** Task requirements **
Copy the lines exactly. Begin at the first line of the data and stop after the line with "Values estimated by".
* * * * *
ML-r²SCAN gives Li3Sc3TiIn2O11 [P-1] (at 300 K) a lattice heat conductivity of 5 W m⁻¹ K⁻¹.
ML-r²SCAN+rVV10 predicts that Y3AsS3 [P2_1/m, #11] (300 K) has a lattice heat conductivity of 5 W m⁻¹ K⁻¹.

Values estimated by a neural network (not simulated directly):

At the ML-r2SCAN+rVV10 level, nickel diselenide (NiSe₂) in C2/c, no. 15 shows a mean electron mass of 0.4 electron masses. At the ML-r2SCAN+U level, Ba6HfZr8V2O23 in P63/mmc shows a mean electron mass of 1.6 electron masses. At the ML-r2SCAN+U level, RuRhI₃F₃ in P1, no. 1 shows a mean electron mass of 5 electron masses. According to ML-HSE06 with spin-orbit coupling where it matters, over all directions, ZnAlNS in R3m, no. 160 has a mean electron mass of 0.3 electron masses. According to ML-r2SCAN+rVV10, Rb₂CdI₂Cl₂ in P1, no. 1 has a mean electron mass of 0.5 electron masses. According to ML-r2SCAN, without spin-orbit coupling, over all directions, Na₂BiSbO₆ in R3, no. 146 has a mean electron mass of 0.5 electron masses. At the ML-r2SCAN level, Zr₇MoO₁₆ in P1, no. 1 shows a mean electron mass of 10 electron masses. At the ML-r2SCAN+U level, CuAs2O6 in C2/m shows a mean electron mass of 4 electron masses. At the ML-r2SCAN+rVV10 level, Sr8AlB3Sb4Se15S5 in P4/nmm shows a mean electron mass of 0.3 electron masses. At the ML-r2SCAN+rVV10 level, CaB₂S₄ in Cccm, no. 66 shows a mean electron mass of 0.5 electron masses. At the ML-r2SCAN level, BiVTeO₆ in P2₁2₁2, no. 18 shows a mean electron mass of 2.6 electron masses. According to ML-r2SCAN, tristrontium tungstate (Sr₃WO₆) in Fm-3m, no. 225 has a mean electron mass of 1.0 electron masses. At the ML-r2SCAN+U level, Cs₂SnV₂O₇ in P-42₁m, no. 113 shows a mean electron mass of 16 electron masses. According to ML-r2SCAN+U+rVV10, Tl₂CdI₂Cl₂ in Cmmm, no. 65 has a mean electron mass of 0.5 electron masses. According to ML-r2SCAN+rVV10, HfH3N5 in P212121 has a mean electron mass of 2.5 electron masses. At the ML-r2SCAN+rVV10 level, ScGa₂AlO₆ in Pna2₁, no. 33 shows a mean electron mass of 0.4 electron masses. At the ML-r2SCAN+rVV10 level, BaSrP₂SeS₄ in Amm2, no. 38 shows a mean electron mass of 0.5 electron masses. According to ML-r2SCAN+rVV10, BiSc₂O₅ in C2, no. 5 has a mean electron mass of 1.3 electron masses. At the ML-r2SCAN+U level, Ca₆Mn₅TiO₁₈ in P2₁/c, no. 14 shows a mean electron mass of 0.6 electron masses. At the ML-r2SCAN+U level, NiSc2Nd4O10 in P21/c shows a mean electron mass of 5 electron masses. At the ML-r2SCAN+rVV10 level, C₁₁H₁₂NO₅P in P2₁, no. 4 shows a mean electron mass of 6 electron masses. At the ML-r2SCAN+rVV10 level, BaSnSeS in P6₃mc, no. 186 shows a mean electron mass of 0.4 electron masses. At the ML-r2SCAN+rVV10 level, NH₄GeN₇ in P2₁, no. 4 shows a mean electron mass of 3 electron masses. According to ML-r2SCAN+rVV10, Rb₂Tl₃In₁₀Br₁₀Cl₅ in I4/mmm, no. 139 has a mean electron mass of 0.4 electron masses. According to ML-r2SCAN+U, Ca₄Ti₃RuO₁₂ in P-1, no. 2 has a mean electron mass of 1.0 electron masses. At the ML-r2SCAN+rVV10 level, Rb₅Sr₁₄Br₂₅Cl₈ in P-4m2, no. 115 shows a mean electron mass of 0.4 electron masses. According to ML-r2SCAN, MgAlF5 in Immm has a mean electron mass of 0.6 electron masses. At the ML-r2SCAN+rVV10 level, ordered KCaSb₀.₅As₀.₅ in P4mm, no. 99 shows a mean electron mass of 0.3 electron masses. According to ML-r2SCAN+U, Cr₂Ti₂O₇ in Pc, no. 7 has a mean electron mass of 3 electron masses. At the ML-r2SCAN+rVV10 level, Cs2TaSn5I6Cl11 in P-1 shows a mean electron mass of 5 electron masses. According to ML-r2SCAN, Cu₂CoGeSe₄ in I-4, no. 82 has a mean electron mass of 0.8 electron masses. At the ML-r2SCAN level, Sr2La2YF13 in P21/c shows a mean electron mass of 46 electron masses.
compound & symmetry & functional & predicted band-gap energy [eV] \\
\hline
triclinic Sc6Ti3WO18 & P1, No. 1 & ML-G0W0 with spin-orbit coupling & 4.8 \\
triclinic MgHg5Te3S3 & P1, No. 1 & ML-HSE & 0.7 \\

ML estimates for known or invented materials

We ran ML-HSE06 on Zr3FeNi4TeAs5 (I-42m) and found that its estimated SOC-corrected band gap is 0.06 eV.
formula & theory & remark & ρ [g/cc] \\
\hline
a-ITZO (Zn:In:Sn = 68:17:15) & ML-r²SCAN+rVV10 & a learned potential made the glass & 6.10 \\
amorphous Si83In17 oxide & ML-r²SCAN+rVV10 & a learned potential made the glass & 2.88 \\
amorphous Si78Hf22 oxynitride with 39% N & ML-r²SCAN+rVV10 & a learned potential made the glass & 4.22 \\
amorphous aluminum germanium zinc oxide (Ge/(Al+Ge+Zn) = 0.28, Zn/(Al+Ge+Zn) = 0.26) & ML-r²SCAN+rVV10 & a learned potential made the glass & 4.11 \\
GaCa metallic glass (atomic ratio Ga:Ca = 75:25) & ML-r²SCAN & a learned potential made the glass & 4.53 \\
amorphous In10Ba90 & ML-r²SCAN+rVV10 & a learned potential made the glass & 4.57 \\
a-Te-Sb-Ge (27 at.% Sb and 24 at.% Ge, balance Te) & ML-r²SCAN+rVV10 & a learned potential made the glass & 5.73 \\
amorphous germanium tin zinc oxide (Sn/(Ge+Sn+Zn) = 0.43, Zn/(Ge+Sn+Zn) = 0.12) & ML-r²SCAN+rVV10 & a learned potential made the glass & 5.42 \\
Co-Fe-Ta-Si metallic glass (31 at.% Fe, 18 at.% Ta and 12 at.% Si, balance Co) & ML-r²SCAN & a learned potential made the glass & 10.19 \\
amorphous titanium bismuth oxide (Bi/(Ti+Bi) = 0.33) & ML-r²SCAN+rVV10 & a learned potential made the glass & 5.88 \\
amorphous silicon tantalum titanium oxide (Si$_{0.8}$Ta$_{0.11}$Ti$_{0.09}$O$_{2.055}$) & ML-r²SCAN+rVV10 & a learned potential made the glass & 2.88 \\
amorphous Si79Al21 oxynitride with 70% N & ML-r²SCAN+rVV10 & a learned potential made the glass & 2.96 \\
Surrogate-model predictions for known or invented materials (not calculations):

[ML-r2SCAN+rVV10] I4/mcm CoSn2(100) grown on Cm AlGa3N4(010) [wurtzite (11-20)] (remark: this method failed a lab check): work of interfacial separation = 1.11 J/m^2
[ML-r2SCAN+rVV10] P63/mmc MoS2(0001) grown on Fm-3m GeTe(110), fit 2 (remark: this method failed a lab check): work of interfacial separation = 0.28 J/m^2
[ML-r2SCAN+rVV10] R-3m Bi2Te3(0001) grown on P42/mnm MgF2(100) (remark: this method failed a lab check): work of interfacial separation = 0.17 J/m^2
[ML-r2SCAN+rVV10] P4/mmm TlAlF4(001) grown on Cmcm MgTi2O5(001) (remark: this method failed a lab check): work of interfacial separation = 0.43 J/m^2
[ML-r2SCAN+rVV10] Im-3m Ta(100) on Pm-3m CsPbBr3(110) (remark: this method failed a lab check): work of interfacial separation = 1.41 J/m^2
[ML-r2SCAN+rVV10] Pm-3m TbMg(100) grown on Pnnm FeP2(010) (remark: this method failed a lab check): work of interfacial separation = 3.35 J/m^2
[ML-r2SCAN+rVV10] Pm-3m LaMg(100) on I4/mmm ZrAl3(001) (remark: this method failed a lab check): work of interfacial separation = 2.26 J/m^2
[ML-r2SCAN+rVV10] Fm-3m SrF2(111) grown on Pnma BiCuS2(001) (remark: this method failed a lab check): work of interfacial separation = 0.33 J/m^2
[ML-r2SCAN+rVV10] Pm-3m NiAl(110) grown on Fm-3m Au(110), fit 2 (remark: this method failed a lab check): work of interfacial separation = 2.80 J/m^2
[ML-r2SCAN+rVV10] Fm-3m Ir2P(100) grown on I41md NbAs(001) (remark: this method failed a lab check): work of interfacial separation = 5.77 J/m^2
[ML-r2SCAN+rVV10] Pm-3m YMg(100) grown on R-3m RbTbS2(10-14), fit 2 (remark: this method failed a lab check): work of interfacial separation = 0.93 J/m^2
[ML-r2SCAN+rVV10] R-3m Sb2Te3(0001) grown on Fd-3m ZnGa2O4(111), fit 2 (remark: this method failed a lab check): work of interfacial separation = 1.04 J/m^2
[ML-r2SCAN+rVV10] P63/mmc Ti(0001) on Ibam SiS2(010) (remark: this method failed a lab check): work of interfacial separation = 2.77 J/m^2
[ML-r2SCAN+rVV10] P4/nmm BiOBr(001) grown on P21/m ZrSe3(001) (remark: this method failed a lab check): work of interfacial separation = 0.24 J/m^2
[ML-r2SCAN+rVV10] Im-3m Ir3Ge7(110) grown on F-43m InP(110) (remark: this method failed a lab check): work of interfacial separation = 1.50 J/m^2
[ML-r2SCAN+rVV10] P6/mmm YSi2(10-11) on P63/mmc Mg(10-10), fit 3 (remark: this method failed a lab check): work of interfacial separation = 1.32 J/m^2
[ML-r2SCAN+rVV10] F-43m AlAs(110) grown on Pn-3m SiC2N4(110) (remark: this method failed a lab check): work of interfacial separation = 0.57 J/m^2
[ML-r2SCAN+rVV10] I4mm BaSrTi2O6(100) [perovskite (110)] grown on Fm-3m TiN(100) (remark: this method failed a lab check): work of interfacial separation = 1.51 J/m^2
[ML-r2SCAN+rVV10] Pm-3m SrZrO3(100) grown on I4/mcm Ni2B(101) (remark: this method failed a lab check): work of interfacial separation = 1.97 J/m^2
[ML-r2SCAN+rVV10] R3m InSe(0001) on Fm-3m MgO(100), fit 2 (remark: this method failed a lab check): work of interfacial separation = 0.31 J/m^2
[ML-r2SCAN+rVV10] P41212 SiO2(101) on Pm-3m ZrRu(111) (remark: this method failed a lab check): work of interfacial separation = 2.99 J/m^2
[ML-r2SCAN+rVV10] I-42d SiO2(100) grown on Fm-3m FeTe(100) (remark: this method failed a lab check): work of interfacial separation = 1.28 J/m^2
[ML-r2SCAN+rVV10] Fddd TiSi2(111) grown on Pnma Li3PO4(100) (remark: this method failed a lab check): work of interfacial separation = 0.45 J/m^2
[ML-r2SCAN+rVV10] R-3c AlF3(10-14) grown on P-4m2 CdZnTe2(100) [zincblende (110)] (remark: this method failed a lab check): work of interfacial separation = 0.46 J/m^2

rhombohedral Mg2CuPt3F18 in R-3, (0001) face, from the bulk band edges
functional: ML-hybrid DFT (HSE06)
ionization potential (IP): 10.73 eV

# Output of a DFT surrogate for possibly hypothetical materials

ML-r2SCAN predicts that Cs8K7RbCr8O32 (C222_1) has a hole effective mass m_h* of 28.4 m₀.
ML-r2SCAN gives amorphous B66Ta14Hf20 (remark: a learned potential made the glass; the modulus is about 15% above a fully relaxed glass's) an E of 264 GPa.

compound & space group & functional & result \\
\hline
Sr2NbO3N & Cmc21 & ML-r2SCAN & ion-clamped dielectric constant 4.9 \\
Ge$_{8}$Si$_{15}$CS$_{48}$ & P1 & ML-r2SCAN & clamped-ion permittivity ε$_{∞}$ computed with the r2SCAN functional 5.1 \\
Zn$_{3}$Ga$_{2}$Se$_{3}$F$_{24}$ & P$\bar{1}$ & ML-HSE06 & ion-clamped dielectric constant 2.3 \\
LaYSiS5 & C2/c & ML-r2SCAN & clamped-ion permittivity ε$_{∞}$ computed with the r2SCAN functional 5.7 \\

* Cs4KZr2I13Cl2 [#25]: ML-r²SCAN with spin–orbit coupling r2SCAN gap with the coupling 1.20 eV
* Sr3SnO2Cl6 [#60]: ML-r²SCAN with spin–orbit coupling r2SCAN gap with the coupling 4.21 eV
* RaSr3BiF5 [P4/nmm]: ML-r²SCAN with spin–orbit coupling r2SCAN gap with the coupling 1.20 eV
* KGd3O4I2 [#223]: ML-r²SCAN with spin–orbit coupling r2SCAN gap with the coupling 3.08 eV
* Pb3H2AgI3O3 [#14]: ML-r²SCAN with spin–orbit coupling r2SCAN gap with the coupling 2.14 eV
* Sr3LaSb2N [#5]: ML-r²SCAN with spin–orbit coupling r2SCAN gap with the coupling 0.79 eV
* Na2Pd2GeS4 [#13]: ML-r²SCAN with spin–orbit coupling r2SCAN gap with the coupling 1.15 eV
* RbSbO(OH)4 [P1]: ML-r²SCAN with spin–orbit coupling r2SCAN gap with the coupling 4.04 eV
* Zn2Bi2S5 [#160]: ML-r²SCAN with spin–orbit coupling r2SCAN gap with the coupling 0.61 eV
* C5H16Cl2O9P2Zn [#2]: ML-r²SCAN with spin–orbit coupling r2SCAN gap with the coupling 5.27 eV
* Ti2Zn3Fe2O9 [#2]: ML-r²SCAN with spin–orbit coupling r2SCAN gap with the coupling 0.88 eV
* MgBe2(PO4)2 [#163]: ML-r²SCAN with spin–orbit coupling r2SCAN gap with the coupling 6.76 eV
* Gd2H2BrCl3 [P1]: ML-r²SCAN with spin–orbit coupling r2SCAN gap with the coupling 3.23 eV
* KPdPaS3 [Cmcm]: ML-r²SCAN with spin–orbit coupling r2SCAN gap with the coupling 0.70 eV
* KSr2IO6 [#146]: ML-r²SCAN with spin–orbit coupling r2SCAN gap with the coupling 3.41 eV
* NaPtFO6 [#149]: ML-r²SCAN with spin–orbit coupling r2SCAN gap with the coupling 1.07 eV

* LaCoCuN2 (I-4m2): ML-r2SCAN, quasi-harmonic to first order r²SCAN orientation-averaged coefficient of linear thermal expansion at 300 K 9.1 ×10⁻⁶ K⁻¹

{"formula": "amorphous W72Zr28 oxide", "xc": "ML-r2SCAN", "remark": "a learned potential made the glass", "static dielectric constant": 12.0}
{"formula": "Ga3KP4Zn", "sg": "R3m, no. 160", "xc": "ML-r2SCAN", "shear modulus [GPa]": 39.7}
{"formula": "single-layer PdSe2 in contact with Sn(100)", "xc": "ML-r2SCAN+rVV10", "unrelaxed work of separation [J/m²]": 0.55}
{"formula": "LuSi on ZnSe(001)", "xc": "ML-r2SCAN", "interface energy [J/m²]": -0.82}
{"formula": "Sb(0001) on Si2N2O(110) (sinoite structure)", "xc": "ML-r2SCAN+rVV10 with HSE06 band edges", "electron barrier [eV]": 4.26}
{"formula": "AsBeMgPSn", "sg": "P-3m1, no. 164", "case": "Al atom occupying a Sn lattice site (Al(Sn))", "xc": "an ML model of the study of a defect (r2SCAN, against HSE06's band edges)", "remark": "further charges may be stable", "defect's formation energy in mid-gap, under the growth that favours it [eV]": 1.03}
{"formula": "NbAs(001)/Ca2Ge(011), fit 2", "xc": "ML-r2SCAN+rVV10", "remark": "this method failed a lab check", "work of separation [J/m²]": 2.14}
{"formula": "ScNiGa2/AlP(001) Schottky junction", "xc": "ML-r2SCAN with HSE06 band edges", "remark": "this method failed a lab check", "electron barrier [eV]": 0.39}
{"formula": "HfO6Ti2", "sg": "I4_1/amd, no. 141", "xc": "ML-r2SCAN", "static permittivity": 45.5}
{"formula": "bilayer Cl2S2O", "xc": "ML-r2SCAN+rVV10", "remark": "this method failed a lab check", "work of separation [J/m²]": 0.206}
{"formula": "Zr5Si3(0001)/Ru(0001)", "xc": "ML-r2SCAN+rVV10", "remark": "this method failed a lab check", "work of separation [J/m²]": 4.43}
{"formula": "amorphous Hf0.51Zn0.49O1.51", "xc": "ML-r2SCAN+rVV10", "remark": "a learned potential made the glass", "density [g/cm³]": 7.98}
{"formula": "La2Co2SnC", "sg": "Immm", "case": "(100) surface", "xc": "ML-r2SCAN", "work function [eV]": 3.09}
{"formula": "AuInRh2Sn", "sg": "Cm, no. 8", "xc": "ML-r2SCAN", "plasma frequency [eV]": 4.85}
{"formula": "SSe2Y3", "sg": "Immm, no. 71", "xc": "ML-r2SCAN", "energy of formation [eV/atom]": -2.11}
{"formula": "NaCrS2", "sg": "C2/c", "case": "(001) surface, from the bulk band edges", "xc": "ML-r2SCAN", "ionization energy [eV]": 3.52}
# Estimates from a network trained on simulations for real and hypothetical materials

When MgGa2TiO6 in P-1, triclinic is calculated with ML-r2SCAN+rVV10, the effective mass (holes) is 3.6 m_0.

When C13H11N3O2Os in P2, monoclinic is calculated with ML-r2SCAN+rVV10, the effective mass (holes) is 11.4 m_0.

When Ni7O8 in Cmmm, orthorhombic is calculated with ML-r2SCAN+U, the effective mass (holes) is 1.93 m_0.

We ran ML-r2SCAN+U on AgNi3(HPO4)2(PO4) in P-4m2, tetragonal and found that its effective mass (holes) is 8.9 m_0.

| Crystal | Symmetry | Method | m_h* [m0] |
|---|---|---|---|
| ordered Rb0.5Li0.5OsO4 | C2/m | ML-r²SCAN | 18.3 |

β-NaFeO2-type InLiS2, V_S center, at the defect's most favorable μ limit | ML-r2SCAN with HSE06 band edges (remark: further charges may be stable) | formation energy with Fermi level in mid gap: 1.21 eV
C6H5CuN4O2S in P21/c, Mn on C's site, in the growth that favours it most | ML-r2SCAN with HSE06 band edges (remark: further charges may be stable) | formation energy with Fermi level in mid gap: 1.92 eV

Surrogate-model predictions:

Compound	Space group	Method	Remark	Result
melt-quenched amorphous (SiO2)0.824(La2O3)0.129(P2O5)0.047	-	ML-r2SCAN	a learned potential made the glass	static dielectric constant 7.4
LaMgCuAg	R3m	ML-r2SCAN	-	shear modulus 21 GPa
Pnma IrSi(010) on Fm-3m MgO(100)	-	ML-r2SCAN+rVV10 with HSE06 band edges	this method failed a lab check	electron barrier 3.3 eV
Rh/diamond (001) Schottky contact	-	ML-r2SCAN with HSE06 band edges	this method failed a lab check	electron barrier 4.4 eV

Estimates, from a fitted model

Table. ML-estimated band gap [eV].
K0.35Cs0.65InS2 [C2/c] | 3.21
Tl$_{1.96}$Na$_{0.04}$InGaSe$_{4}$ | 1.60
Bi$_{12}$Pt$_{0.3}$Ti$_{0.7}$O$_{20}$ | 2.96
Ba$_{0.92}$Ca$_{0.08}$La$_{2}$ZnO$_{5}$ | 4.74
Cs$_{3}$SnF$_{7}$ | 6.99
KInSn0.9Ge0.1Se4 | 2.03
Al2Ga2Se3SrTe4 | 1.89
Sr$_{2}$Fe$_{2}$Se$_{5}$ | 0.52
Zn0.79Fe0.21S | 2.60
Si0.75Ge0.25P2 | 1.59
Sr$_{0.4}$Ce$_{0.6}$N [Fm$\bar{3}$m, No. 225] | 1.76
LaYS$_{3}$ [Pnma, No. 62] | 2.32
Na0.05K0.95AuCl4 | 2.28
H$_{6}$PtBr$_{6}$O$_{20}$ | 2.65
Cu$_{0.98}$Ni$_{0.02}$Bi$_{2}$O$_{4}$ | 1.59
In$_{0.06}$Ga$_{0.94}$As$_{0.1}$P$_{0.9}$ | 2.16
Cs8In3Pb2I3Br24 | 2.13
Mg0.2Zn0.8C2N2 | 5.91
SiHg$_{2}$O$_{4}$ | 3.30
SeI$_{2}$O$_{8}$ [P2$_{1}$/c, No. 14] | 3.62
Ge$_{0.24}$Sn$_{2.76}$N$_{4}$ | 1.82
Sr$_{3}$MoO$_{6}$I$_{3}$ | 3.08
Rb3Sb0.36Bi1.64Cl9 | 2.83
Sr$_{4}$ZnGa$_{6}$SiS$_{16}$ | 3.80
EuH$_{2}$NO$_{5}$ | 3.43
CdAs0.75P3.25 | 0.97
Sr$_{2}$PrSbO$_{6}$ | 3.94
Cu1.39Ag0.61ZnSnS4 | 1.50
Cs$_{0.3}$B$_{2.7}$Cl$_{5}$ | 5.35
CaBiO2(NO3) | 3.19
GeCl$_{2}$ | 4.09
Cs2P2Pd0.9Pt0.1Se6 | 1.53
At the ML-r²SCAN+U+rVV10 level, NiMn5O12 (nickel manganese oxide) (C2/m, monoclinic) shows an effective mass of electrons of 1.93 mₑ. At the ML-DFT (r2SCAN) level, ErOsN2 (erbium osmium nitride) (Pnma, orthorhombic) (remark: 4f levels left out) shows a predicted energy gap of 0.00 eV. According to ML-DFT (r2SCAN), the (11-20) surface of GaCrO3 (R3c) has a VBM depth below vacuum of 5.83 eV. According to ML-DFT (r2SCAN), Hf7O16Si (F-43m, cubic) (remark: without LO-TO splitting) has an ω_max(Γ) of 828 1/cm. At the ML-DFT (r2SCAN) level, the (100) facet of Mn2N3Si (Cmc21, orthorhombic) shows a specific surface energy of 1.42 J/m². At the ML-r²SCAN+U level, AsCr3Li12O18P2 (P-1, triclinic) shows a valence-band hole effective mass of 18.0 mₑ. At the ML-HSE06 + spin-orbit coupling level, the CdSe0.5625S0.4375/Hg0.75Zn0.25Se heterojunction on GaSb(110) (remark: this method failed a lab check) shows a band offset VBM(CdS0.4375Se0.5625) − VBM(Zn0.25Hg0.75Se) of -0.56 eV. At the ML-r²SCAN with HSE06 band edges level, a Nb substitutional on Li (Nb(Li)) in ordered Na0.75Li0.25H (Cmmm, orthorhombic) (remark: further charges may be stable) shows a (+/0) level relative to the valence band maximum of 3.34 eV.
* * * * *
** Solution for this problem **
ML-r²SCAN gives Li3Sc3TiIn2O11 [P-1] (at 300 K) a lattice heat conductivity of 5 W m⁻¹ K⁻¹.
ML-r²SCAN+rVV10 predicts that Y3AsS3 [P2_1/m, #11] (300 K) has a lattice heat conductivity of 5 W m⁻¹ K⁻¹.

Values estimated by a neural network (not simulated directly):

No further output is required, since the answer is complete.